## Assignment
Beginning with the first line of the data below, extract each line up to and including the one containing "K4BeP2 in R-3m". Copy them exactly and add nothing.

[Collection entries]
»»

Simulation summary

K4BeP2 in R-3m by r2SCAN+rVV10 => smallest principal value of the lattice thermal conductivity tensor at 300 K from the Boltzmann transport equation with r²SCAN 1.52 W/mK, r2SCAN BTE mode-averaged phonon linewidth normalized by frequency at 300 K 4.0 %, r2SCAN Boltzmann-transport lattice thermal conductivity anisotropy (highest/lowest direction) at 300 K 1.14, Λ_50 at 300 K (phonon BTE, r2SCAN) 14.1 nm, isotopically pure average lattice thermal conductivity at 300 K (r2SCAN, BTE) 1.66 W/mK, lattice thermal conductivity along the most conductive direction at 300 K (BTE, r2SCAN) 1.72 W/mK
KLaF4 in P4/mmm by r2SCAN, of the electrons alone, at long wavelengths => optical refractive index 1.491, birefringence 0.052
V4C3H in R-3m by LDA => absorption length at 30.4 nm (TDDFT) 14.7 nm, absorption length at 58.4 nm (TDDFT) 6.1 nm, TD-DFT reflectivity R at λ = 30.4 nm 0.68 %, TD-DFT reflectivity R at λ = 58.4 nm 24.9 %
CaMg3Pd2 in P6/mmm, wavelength: 532, thickness: 10 by GGA-PBEsol => minimum principal-axis plasma energy ħω_p,min 4.98 eV, second-largest principal plasma energy ħω_p as a fraction of the largest 0.71, reflectance R at λ = 532 nm 65 %, −ε_1/ε_2 at 532 nm 1.44, lightness in CIE L*a*b* colour space 87, CIELAB a* 2
Tl3PbBr5 in P2_12_12_1 by HSE06 => calculated direct gap E_g^dir 3.69 eV
antiperovskite Sc3InN by r²SCAN => lowest principal value of ρ_e-ph at 300 K from the r2SCAN functional 21.50 uOhm cm, resistivity anisotropy ρ_max/ρ_min (r2SCAN) 1, phonon-limited resistivity at 77 K from the Ziman formula (r2SCAN) 1.61 uOhm cm, r2SCAN relative temperature coefficient of the electron-phonon resistivity, d(ln ρ)/dT, at 300 K 0.42 % per K, r2SCAN Drude scattering time τ at 300 K 25.8 fs, unscreened plasma frequency ω_p from the r²SCAN functional 2.97 eV
TiTc2Al in Fm-3m by GGA-PBEsol => thermal pressure coefficient at 300 K (PBEsol) 5.76 MPa/K
GaAl7 in P4/mmm by r²SCAN => cell volume per atom 16 Å3/atom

««

## Response below
Simulation summary

K4BeP2 in R-3m by r2SCAN+rVV10 => smallest principal value of the lattice thermal conductivity tensor at 300 K from the Boltzmann transport equation with r²SCAN 1.52 W/mK, r2SCAN BTE mode-averaged phonon linewidth normalized by frequency at 300 K 4.0 %, r2SCAN Boltzmann-transport lattice thermal conductivity anisotropy (highest/lowest direction) at 300 K 1.14, Λ_50 at 300 K (phonon BTE, r2SCAN) 14.1 nm, isotopically pure average lattice thermal conductivity at 300 K (r2SCAN, BTE) 1.66 W/mK, lattice thermal conductivity along the most conductive direction at 300 K (BTE, r2SCAN) 1.72 W/mK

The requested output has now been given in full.